Problem details:
Each line below from the one containing "2H-YCuO2 [P63/mmc], Mn" through the one containing "Computed values" should be output exactly as it stands, and no other line should appear.

Saved entries:
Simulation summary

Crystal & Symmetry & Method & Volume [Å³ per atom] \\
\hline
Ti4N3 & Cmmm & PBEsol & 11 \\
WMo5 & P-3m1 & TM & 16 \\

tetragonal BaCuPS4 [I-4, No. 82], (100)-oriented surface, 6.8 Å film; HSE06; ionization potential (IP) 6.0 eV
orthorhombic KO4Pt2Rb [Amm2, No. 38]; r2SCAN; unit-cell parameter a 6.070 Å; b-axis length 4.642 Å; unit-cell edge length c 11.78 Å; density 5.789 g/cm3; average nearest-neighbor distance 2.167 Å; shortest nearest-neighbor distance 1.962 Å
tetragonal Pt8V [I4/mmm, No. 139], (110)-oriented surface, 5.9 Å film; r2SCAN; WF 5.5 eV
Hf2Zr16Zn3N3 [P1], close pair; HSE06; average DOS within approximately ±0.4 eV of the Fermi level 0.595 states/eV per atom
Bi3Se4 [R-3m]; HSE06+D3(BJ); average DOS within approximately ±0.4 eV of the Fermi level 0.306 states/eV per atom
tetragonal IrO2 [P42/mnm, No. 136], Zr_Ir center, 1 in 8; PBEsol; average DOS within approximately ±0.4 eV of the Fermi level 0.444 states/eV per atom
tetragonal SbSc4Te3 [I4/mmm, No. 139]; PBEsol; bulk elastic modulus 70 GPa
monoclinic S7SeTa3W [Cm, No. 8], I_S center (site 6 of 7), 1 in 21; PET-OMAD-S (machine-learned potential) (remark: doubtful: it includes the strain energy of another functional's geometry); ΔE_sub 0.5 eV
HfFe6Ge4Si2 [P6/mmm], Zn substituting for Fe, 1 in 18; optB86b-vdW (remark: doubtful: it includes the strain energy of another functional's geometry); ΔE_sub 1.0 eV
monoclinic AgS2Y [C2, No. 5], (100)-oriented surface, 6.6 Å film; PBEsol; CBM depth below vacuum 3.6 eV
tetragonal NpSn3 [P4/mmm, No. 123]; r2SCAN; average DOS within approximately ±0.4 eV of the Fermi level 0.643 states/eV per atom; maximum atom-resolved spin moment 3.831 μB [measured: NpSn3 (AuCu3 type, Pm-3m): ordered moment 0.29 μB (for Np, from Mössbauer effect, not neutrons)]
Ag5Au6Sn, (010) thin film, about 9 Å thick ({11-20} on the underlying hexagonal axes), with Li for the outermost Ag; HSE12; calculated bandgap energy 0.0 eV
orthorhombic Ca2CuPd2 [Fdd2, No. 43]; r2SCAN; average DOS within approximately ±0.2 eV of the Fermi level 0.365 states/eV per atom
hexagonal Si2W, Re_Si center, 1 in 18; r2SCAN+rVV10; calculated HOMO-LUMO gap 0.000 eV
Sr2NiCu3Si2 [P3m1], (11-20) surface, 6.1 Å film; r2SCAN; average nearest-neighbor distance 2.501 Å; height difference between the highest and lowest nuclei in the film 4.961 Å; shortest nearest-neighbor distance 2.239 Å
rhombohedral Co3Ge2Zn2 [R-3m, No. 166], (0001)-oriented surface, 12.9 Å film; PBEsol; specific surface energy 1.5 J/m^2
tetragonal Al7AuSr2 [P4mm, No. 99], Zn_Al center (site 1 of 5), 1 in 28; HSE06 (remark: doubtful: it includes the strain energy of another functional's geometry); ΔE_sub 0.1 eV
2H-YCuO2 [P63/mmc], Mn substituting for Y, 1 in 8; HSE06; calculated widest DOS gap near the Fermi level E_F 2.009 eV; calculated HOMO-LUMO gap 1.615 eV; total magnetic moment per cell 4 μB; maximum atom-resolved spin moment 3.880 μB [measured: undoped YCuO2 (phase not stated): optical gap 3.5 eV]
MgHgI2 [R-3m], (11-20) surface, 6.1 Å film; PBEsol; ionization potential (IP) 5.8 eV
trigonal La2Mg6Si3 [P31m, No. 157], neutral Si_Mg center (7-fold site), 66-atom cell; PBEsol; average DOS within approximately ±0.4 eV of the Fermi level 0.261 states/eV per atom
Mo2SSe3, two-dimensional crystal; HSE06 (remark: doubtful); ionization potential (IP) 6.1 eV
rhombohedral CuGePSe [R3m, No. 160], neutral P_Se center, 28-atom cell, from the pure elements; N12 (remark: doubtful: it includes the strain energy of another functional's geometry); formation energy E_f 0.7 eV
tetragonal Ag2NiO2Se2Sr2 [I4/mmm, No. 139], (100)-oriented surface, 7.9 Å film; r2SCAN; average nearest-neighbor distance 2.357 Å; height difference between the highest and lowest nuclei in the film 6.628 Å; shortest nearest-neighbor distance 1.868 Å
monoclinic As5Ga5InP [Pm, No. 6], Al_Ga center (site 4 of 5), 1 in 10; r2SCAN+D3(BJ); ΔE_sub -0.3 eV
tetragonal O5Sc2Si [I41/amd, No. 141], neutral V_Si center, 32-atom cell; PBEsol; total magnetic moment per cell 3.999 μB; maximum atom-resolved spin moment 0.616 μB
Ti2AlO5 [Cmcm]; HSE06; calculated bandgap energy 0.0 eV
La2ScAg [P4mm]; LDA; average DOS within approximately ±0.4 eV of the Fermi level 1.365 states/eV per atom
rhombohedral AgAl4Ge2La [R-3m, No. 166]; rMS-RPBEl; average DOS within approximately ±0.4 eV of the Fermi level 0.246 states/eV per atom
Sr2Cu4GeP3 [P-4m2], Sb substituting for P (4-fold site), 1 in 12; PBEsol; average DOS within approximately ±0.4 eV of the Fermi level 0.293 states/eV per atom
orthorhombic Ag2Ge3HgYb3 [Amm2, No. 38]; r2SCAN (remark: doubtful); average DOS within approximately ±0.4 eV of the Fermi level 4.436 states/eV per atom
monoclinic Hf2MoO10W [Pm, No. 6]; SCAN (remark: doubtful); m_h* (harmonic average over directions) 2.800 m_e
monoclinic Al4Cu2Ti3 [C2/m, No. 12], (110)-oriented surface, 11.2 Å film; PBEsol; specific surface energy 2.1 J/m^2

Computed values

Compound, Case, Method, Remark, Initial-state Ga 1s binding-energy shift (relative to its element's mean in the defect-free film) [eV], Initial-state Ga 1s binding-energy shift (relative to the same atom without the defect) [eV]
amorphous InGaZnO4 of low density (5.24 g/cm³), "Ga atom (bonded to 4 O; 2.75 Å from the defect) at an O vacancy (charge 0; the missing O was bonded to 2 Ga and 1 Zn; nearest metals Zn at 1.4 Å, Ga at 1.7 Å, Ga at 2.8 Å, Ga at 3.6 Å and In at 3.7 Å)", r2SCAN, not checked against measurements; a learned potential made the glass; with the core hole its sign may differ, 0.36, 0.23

Exercise solution:
2H-YCuO2 [P63/mmc], Mn substituting for Y, 1 in 8; HSE06; calculated widest DOS gap near the Fermi level E_F 2.009 eV; calculated HOMO-LUMO gap 1.615 eV; total magnetic moment per cell 4 μB; maximum atom-resolved spin moment 3.880 μB [measured: undoped YCuO2 (phase not stated): optical gap 3.5 eV]
MgHgI2 [R-3m], (11-20) surface, 6.1 Å film; PBEsol; ionization potential (IP) 5.8 eV
trigonal La2Mg6Si3 [P31m, No. 157], neutral Si_Mg center (7-fold site), 66-atom cell; PBEsol; average DOS within approximately ±0.4 eV of the Fermi level 0.261 states/eV per atom
Mo2SSe3, two-dimensional crystal; HSE06 (remark: doubtful); ionization potential (IP) 6.1 eV
rhombohedral CuGePSe [R3m, No. 160], neutral P_Se center, 28-atom cell, from the pure elements; N12 (remark: doubtful: it includes the strain energy of another functional's geometry); formation energy E_f 0.7 eV
tetragonal Ag2NiO2Se2Sr2 [I4/mmm, No. 139], (100)-oriented surface, 7.9 Å film; r2SCAN; average nearest-neighbor distance 2.357 Å; height difference between the highest and lowest nuclei in the film 6.628 Å; shortest nearest-neighbor distance 1.868 Å
monoclinic As5Ga5InP [Pm, No. 6], Al_Ga center (site 4 of 5), 1 in 10; r2SCAN+D3(BJ); ΔE_sub -0.3 eV
tetragonal O5Sc2Si [I41/amd, No. 141], neutral V_Si center, 32-atom cell; PBEsol; total magnetic moment per cell 3.999 μB; maximum atom-resolved spin moment 0.616 μB
Ti2AlO5 [Cmcm]; HSE06; calculated bandgap energy 0.0 eV
La2ScAg [P4mm]; LDA; average DOS within approximately ±0.4 eV of the Fermi level 1.365 states/eV per atom
rhombohedral AgAl4Ge2La [R-3m, No. 166]; rMS-RPBEl; average DOS within approximately ±0.4 eV of the Fermi level 0.246 states/eV per atom
Sr2Cu4GeP3 [P-4m2], Sb substituting for P (4-fold site), 1 in 12; PBEsol; average DOS within approximately ±0.4 eV of the Fermi level 0.293 states/eV per atom
orthorhombic Ag2Ge3HgYb3 [Amm2, No. 38]; r2SCAN (remark: doubtful); average DOS within approximately ±0.4 eV of the Fermi level 4.436 states/eV per atom
monoclinic Hf2MoO10W [Pm, No. 6]; SCAN (remark: doubtful); m_h* (harmonic average over directions) 2.800 m_e
monoclinic Al4Cu2Ti3 [C2/m, No. 12], (110)-oriented surface, 11.2 Å film; PBEsol; specific surface energy 2.1 J/m^2

Computed values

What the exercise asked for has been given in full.